YOUR INSTRUCTIONS
Print the first line of the records below and every line after it, up to and including the line with "At the B2GP-PLYP-D3(BJ)//ωB97X-D3(BJ)". Print nothing else.
'''
First-principles data

According to scalar-relativistic PBE0, the W–Os pair (neutral atoms, isolated) (lowest state found, referenced to the free atoms) (remark: not checked against measurements; lacks spin-orbit coupling, which matters here) has an interaction energy (1.1 Å apart) of 164.1 eV, an interaction energy (1.2 Å apart) of 97.45 eV, an interaction energy (1.3 Å apart) of 56.72 eV, an interaction energy (1.4 Å apart) of 31.46 eV, an interaction energy (1.5 Å apart) of 16.08 eV and an interaction energy (1.6 Å apart) of 6.843 eV.

According to r²SCAN+rVV10, the reaction [C4H10O3P]* + Ru(dmbd)(CO)3 → [C4H10O3P]Ru(dmbd)(CO)2* + CO (Ru(dmbd)(CO)3 = tricarbonyl(2,3-dimethylbutadiene)ruthenium) at a full inhibitor layer of butylphosphonic acid (bound by BuPO3H2 + OH* → PC4H10O3* + H2O; 3.4 per nm²), less one molecule per cell, on amorphous SiO₂ with 4.1×10¹⁴ OH/cm² (1.45 nm² supercell) (remark: an unconfirmed saddle; one patch of a glass that a learned potential made; the reference layer relaxed to a lower form; the slab has a lower form) has a Bader charge of the reacting O atom at the transition state of -1.52 e, a Bader charge of the reacting Ru atom at the transition state of 0.88 e and a Bader charge of the reacting C atom at the transition state of 1.09 e.

At the B2GP-PLYP-D3(BJ)//ωB97X-D3(BJ) level, the gas-phase ion-pair process e⁻ + HfCl(OH) → HfCl⁺ + OH⁻ + e⁻ (remark: not checked against measurements; the spin-orbit correction may lower a closed shell slightly too much) shows a thermochemical threshold energy at 0 K of 11.07 eV.

At the RPBE//rev-vdW-DF2 level, Ru(cyclo[C(CH2CH3)CCHCHCH])(dmpd) adsorbed on Ru(10-15) (dmpd: 2,4-dimethylpentadienyl) (remark: the same calculation in rev-vdW-DF2 missed its lab check) shows a formation energy (against Ru(s), CH4(g) and H2(g)) of 14.33 eV.

According to DD-PBE0, fluorine incorporated in place of oxygen in the amorphous InGaZnO₄ network (O site originally coordinated by Ga (1.81 Å), Zn (2.00 Å) and In (2.10 Å)) (remark: a learned potential made the glass; not checked against measurements; one site in one model) has a reaction energy of filling the O vacancy (negative if favourable) (from ½F2, charge 0 when empty and +1 when filled, Fermi level at the conduction band minimum) of -3.85 eV and a reaction energy of filling the O vacancy (negative if favourable) (from ½F2, charge +2 when empty and +1 when filled, Fermi level at the conduction band minimum) of -4.63 eV.

At the HSE06 on r²SCAN+rVV10 geometries level, perovskite CaTiO₃:Hf (6 Hf_Ti per 8 f.u.) (single SQS, relaxed to zero stress) (remark: not checked against measurements) shows an energy relative to 0.25 perovskite CaTiO3 + 0.75 perovskite CaHfO3 of 51.4 meV per formula unit.

According to r²SCAN+rVV10, an O vacancy near the interface of amorphous HfO2 on amorphous In2O3 (1.0 Å into the amorphous HfO2 from interface 1, total charge 0, reaction: the O vacancy + H2 → 2 H on its cations) (remark: one path at one site in one model; an end point may not be fully relaxed; may include a change elsewhere in the stack; more than one step, with one saddle converged; the path dips below its end; not checked against measurements) has a reverse barrier of 1.28 eV.

At the r²SCAN+rVV10 level, an isolated AlN(10-10) slab of 6 cation planes built from the P6_3mc wurtzite phase (3 adsorbed HF per face in a 2×1 cell (31 Å²)) (remark: not checked against measurements) shows a mean Bader charge of NH bound to 3 cations (at the surface) of -1.60 e.

At the a collision-limit estimate on CCSD(T)//PBE0-D3(BJ) level, the gas-phase reaction B(OH) → B + OH (remark: not checked against measurements) shows a log10 of an upper bound on the high-pressure rate constant in s⁻¹ (200 °C) of -54.7, a log10 of an upper bound on the high-pressure rate constant in s⁻¹ (300 °C) of -42.3 and a log10 of an upper bound on the high-pressure rate constant in s⁻¹ (400 °C) of -33.6.

According to r²SCAN+rVV10, a molybdenum adatom on aluminum (110) (remark: the adatom is metastable, as it's lower once it enters or rearranges the surface) has a distance to the nearest Al atom (at its lowest site) of 2.47 Å, a height above the clean surface's outermost atom (at its lowest site) of 0.82 Å, a Bader charge (at its lowest site) of -2.61 e and a magnitude of its Hirshfeld spin moment (at its lowest site) of 0.74 μB.

According to DFT-PBEsol, P42/nmc-phase HfO₂ whose cation sites are 12.5% Al and whose O sites are 3.12% vacant, the vacancies compensating the dopant (on a (111) polar-phase template at +2% epitaxial strain, in its own energetically favored orientation, one Hf₂₈Al₄O₆₂ quasirandom configuration) (remark: the same calculation in r2SCAN+rVV10 missed its lab check; the tetragonal cell is distorted, and is tetragonal only on average) has a mean static permittivity (at fixed strain) of 27.9, a static permittivity normal to the film (at fixed strain, with its fourfold axis at about 55° to the film's normal) of 26.1, a lowest principal static permittivity (at fixed strain) of 18.9, a middle principal static permittivity (at fixed strain) of 28.7 and a highest principal static permittivity (at fixed strain) of 36.0.

According to HSE06-D3(BJ)//r²SCAN+rVV10, the reaction Zn(acnac)* + F* → Zn vacancy + ZnF(acnac)(g) (acnac = 4-iminopent-2-en-2-olate) at a top Zn atom (originally bonded to 4 F and 1 O) on fluorinated ZnO(10-10) in the wurtzite structure, 11.9×10¹⁴ F/cm² (1.34 nm² surface cell) (remark: not checked against measurements; the surface is metastable, as it has a lower form) has a desorption energy of the etch product of 2.52 eV.

At the ωB97M-V//ωB97X-D3(BJ) level, gaseous Hf(tBu)(OMe)3 (name: (tert-butyl)trimethoxohafnium) shows a C 2p share of the orbital emptied by vertical ionization of 56 %, a H 1s share of the orbital emptied by vertical ionization of 17 %, a Hf 5d share of the orbital emptied by vertical ionization of 13 %, a Hf 6s share of the orbital emptied by vertical ionization of 5 % and a root-mean-square radius of the orbital emptied by vertical ionization of 1.8 Å.

At the r²SCAN + spin-orbit coupling level, half-Heusler BiMgNi (DFT-r2SCAN optimised crystal structure) shows a ballistic conductance per area (across the (001) plane) of 0.561 ×10¹⁵ S/m², a ballistic conductance per area (across the (110) plane) of 0.582 ×10¹⁵ S/m² and a ballistic conductance per area (across the (111) plane) of 0.617 ×10¹⁵ S/m².

According to LAK, Cd₂Hg [I4/mmm] (DFT-r2SCAN optimised crystal structure) has a mean Fermi velocity of 14.0 ×10⁵ m/s.

At the PBE0-D3(BJ)//ωB97X-D3(BJ) level, Cl atom loss from gaseous AgCl(CO) to form Ag(CO) (remark: not checked against measurements) shows a bond dissociation energy at 0 K of 4.18 eV.

According to optB88-vdW//r²SCAN+rVV10, 1,2-ethanedithiol adsorbed on clean tungsten (110) surface (1.13 nm² supercell) (remark: not checked against measurements) has a molecular adsorption energy (negative if bound) of -2.54 eV.

At the DD-PBE0 on HSE06 geometries level, the Hᵢ–Cl_{O} center in alpha-Al₂O₃ (charge +1, spin 1/2, about C1 symmetry, nucleus: H with 2 Al at 1.83 to 1.93 Å and 6 O at 2.00 to 2.09 Å, part of the defect and with the most spin) (remark: this charge is never the stable one) shows an isotropic ¹H hyperfine coupling a of 1417 MHz, an axial ¹H hyperfine coupling b (A∥ = a + 2b) of 9.63 MHz and a net spin on the atom (in its Voronoi cell) of 0.653 electrons.

According to PBEsol on HSE06 geometries, the point defect Fe_{Si} in sinoite (N₂OSi₂) (charge -1, spin 5/2, about C1 symmetry, nucleus: N with 2 Si at 1.67 to 1.68 Å and 1 Fe at 1.91 Å, 1.91 Å from the atom with the most spin) has an isotropic ¹⁴N hyperfine coupling a of 5.06 MHz, an axial ¹⁴N hyperfine coupling b (A∥ = a + 2b) of 0.76 MHz, a quadrupole coupling eQVzz/h of ¹⁴N of -1.09 MHz and a net spin on the atom (in its Voronoi cell) of 0.212 electrons.

According to DFT-PBEsol, the band of the scissor of SiH2 bonded to C and Si (one mode per cell) at the reacting site after the step SiH3CH3(g) → SiH2CH3* + H* (at an adatom and the nearest rest atom (bare Si and bare Si)) on clean Si(111)-2×2 with adatoms (1.5 nm² cell) (remark: not checked against measurements; the product may have lower forms) has an infrared intensity (per cell, field normal to the surface) of 0.8 km/mol.

According to DFT (r2SCAN), interstitial Mg in anatase TiO2 [I41/amd] (in the lowest form on its migration path) (remark: not checked against measurements) has a relaxation volume (charge +2, Fermi level at the valence band top) of 7.3 Å³ and a relaxation volume (charge +2, Fermi level at the conduction band bottom) of 6.2 Å³.

According to r²SCAN ΔSCF on HSE06 geometries, a Hf atom (bonded to 7 O at 2.04 to 2.25 Å; 6.2 Å into the monoclinic HfO2 from the interface) in a stack of monoclinic HfO2(001) on amorphous SiO2 (remark: atoms' shifts narrowly missed their lab check; one small model of the interface; the frozen core made Hf's shifts 21% too large in test molecules) has a core-level Hf 4f binding-energy shift (relative to the mean line inside the monoclinic HfO2) of 0.06 eV.

At the rev-vdW-DF2 level, an ordered monolayer of the thiol C18H38S (R-SH → RS* + ½ H2, R = octadecyl) on bare Rh(111) (4.6 molecules per nm², 2 per cell) (remark: not checked against measurements) shows a reaction energy per molecule (from the uncoated surface and the gas, negative if favourable) of -3.42 eV, a reaction energy per area (from the uncoated surface and the gas, negative if favourable) of -15.7 eV/nm² and a work function of the uncoated surface of 5.46 eV.

At the DD-PBE0 on HSE06 geometries level, the point defect Nᵢ in wurtzite GaN (charge +2, spin 1/2, about C1 symmetry, nucleus: Ga with 4 N at 1.87 to 2.12 Å, 2.12 Å from the atom with the most spin) (remark: the isotropic part lacks core polarization) shows an isotropic ⁶⁹Ga hyperfine coupling a of -6.26 MHz and an axial ⁶⁹Ga hyperfine coupling b (A∥ = a + 2b) of 2.17 MHz.

At the rev-vdW-DF2 level, bond cleavage in adsorbed SiClN(C(CH₃)(NCH(CH₃)₂))(CH(CH₃)₂) yielding the adsorbates SiN(C(CH₃)(NCH(CH₃)₂))(CH(CH₃)₂) and Cl on NiSi(111) with mixed Ni/Si termination shows a Si-Cl distance in the transition state (breaking bond) of 2.40 Å, a magnitude of the transition state's imaginary frequency (rigid slab) of 94 cm-1, a net Bader charge on the adsorbate in the transition state of -1.50 e and a zero-point correction to the forward barrier of -0.04 eV.

At the LAK on r²SCAN geometries level, a Ga atom (bonded to 4 O; 3.16 Å from the defect) at an O vacancy (charge +2; the missing O was bonded to 2 Ga and 1 Zn; nearest metals Ga at 2.1 Å, Zn at 2.4 Å, Zn at 3.1 Å, Ga at 3.2 Å and Zn at 3.5 Å) in In-Ga-Zn oxide (amorphous, 1:1:2 metal atomic ratio) (remark: such values missed their lab check; a learned potential made the glass; the sign means little, as η is near 1) shows a quadrupole coupling C_Q of ⁷¹Ga of 19.5 MHz.

At the CCSD(T)//ωB97X-D3(BJ) level, electron-impact dissociative attachment of MoOCl₃ gas forming MoCl₃ and O⁻ (remark: not checked against measurements; some of this molecule's thresholds have a large triples correction) shows a thermochemical threshold energy at 0 K of 4.75 eV.

According to optB88-vdW//rev-vdW-DF2, the reaction acac* + NH3* → Hacac* + NH2* on Mo(321) (Hacac: acetylacetone (enol), acac: acetylacetonate) (remark: the same calculation in rev-vdW-DF2 missed its lab check) has an activation barrier from the separately adsorbed reactants of 0.89 eV.

According to HSE06 + Boltzmann transport with a constant relaxation time, GaHf₂Sb₃ [P-4m2] (DFT-r2SCAN optimised crystal structure) (remark: the same calculation in r2SCAN missed its lab check on Hall coefficients for a constant mean free path; the mean Hall coefficient's sign depends on the scattering that is assumed; so anisotropic that a polycrystal's value can lie far from the mean) has an ordinary weak-field Hall coefficient at 295 K (negative if electron-like) (field along a) of -4.60 ×10⁻¹⁰ m³/C, an ordinary weak-field Hall coefficient at 295 K (negative if electron-like) (field along c) of -0.630 ×10⁻¹⁰ m³/C and an ordinary weak-field Hall coefficient at 295 K (negative if electron-like) (averaged over directions) of -3.27 ×10⁻¹⁰ m³/C.

At the optB88-vdW//rev-vdW-DF2 level, AlH₃(N(CH₃)₃) on the Al/Co termination of CoAl(110) (remark: the same calculation in rev-vdW-DF2 missed its lab check on binding energies) shows a harmonic free energy of adsorption at 10 Pa (200 °C) of -1.99 eV, a harmonic free energy of adsorption at 10 Pa (300 °C) of -1.73 eV and a harmonic free energy of adsorption at 10 Pa (400 °C) of -1.47 eV.

At the transition-state theory on r²SCAN+rVV10 level, MoO2Cl2 adsorbed on a full inhibitor layer of (dimethylamino)trimethylsilane (bound by SiMe3(NMe2) → SiC5H14N* + ½ H2; 1.8 per nm²), less one molecule per cell, on clean platinum (111) surface (10 Pa gas pressure, 1.67 nm² cell) (remark: not checked against measurements; with estimated vibrations) shows a log10 of the equilibrium fractional coverage by the intact molecule, ignoring reactions (400 °C) of -1.5.

At the optB88-vdW//rev-vdW-DF2 level, the decomposition of surface-bound CH₃N to surface-bound CH₂N and hydrogen adatom on Ir(111) (remark: not checked against measurements) shows a reaction energy (each species adsorbed separately) of 0.24 eV.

Calculated properties

Q: What does HSE06 on r²SCAN geometries give for a Zn atom (bonded to 4 O; to 5 O without the defect; 2.58 Å from the defect) at an O vacancy (charge +2; the missing O was bonded to 2 Ga and 1 Zn; nearest metals Ga at 2.3 Å, Zn at 2.6 Å, Ga at 3.0 Å, Ga at 3.4 Å and Zn at 3.4 Å) in InGaZnO4 in the amorphous state (remark: such values missed their lab check; a learned potential made the glass)?
A: The C_Q(⁶⁷Zn) is 32.0 MHz.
Simulation summary

Lu6O3N2 (space group C2/m)
functional: r2SCAN
mean distance between the lutetium site and the 5 closest atoms: 2.345 Å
'''
ANSWER BELOW
First-principles data

According to scalar-relativistic PBE0, the W–Os pair (neutral atoms, isolated) (lowest state found, referenced to the free atoms) (remark: not checked against measurements; lacks spin-orbit coupling, which matters here) has an interaction energy (1.1 Å apart) of 164.1 eV, an interaction energy (1.2 Å apart) of 97.45 eV, an interaction energy (1.3 Å apart) of 56.72 eV, an interaction energy (1.4 Å apart) of 31.46 eV, an interaction energy (1.5 Å apart) of 16.08 eV and an interaction energy (1.6 Å apart) of 6.843 eV.

According to r²SCAN+rVV10, the reaction [C4H10O3P]* + Ru(dmbd)(CO)3 → [C4H10O3P]Ru(dmbd)(CO)2* + CO (Ru(dmbd)(CO)3 = tricarbonyl(2,3-dimethylbutadiene)ruthenium) at a full inhibitor layer of butylphosphonic acid (bound by BuPO3H2 + OH* → PC4H10O3* + H2O; 3.4 per nm²), less one molecule per cell, on amorphous SiO₂ with 4.1×10¹⁴ OH/cm² (1.45 nm² supercell) (remark: an unconfirmed saddle; one patch of a glass that a learned potential made; the reference layer relaxed to a lower form; the slab has a lower form) has a Bader charge of the reacting O atom at the transition state of -1.52 e, a Bader charge of the reacting Ru atom at the transition state of 0.88 e and a Bader charge of the reacting C atom at the transition state of 1.09 e.

At the B2GP-PLYP-D3(BJ)//ωB97X-D3(BJ) level, the gas-phase ion-pair process e⁻ + HfCl(OH) → HfCl⁺ + OH⁻ + e⁻ (remark: not checked against measurements; the spin-orbit correction may lower a closed shell slightly too much) shows a thermochemical threshold energy at 0 K of 11.07 eV.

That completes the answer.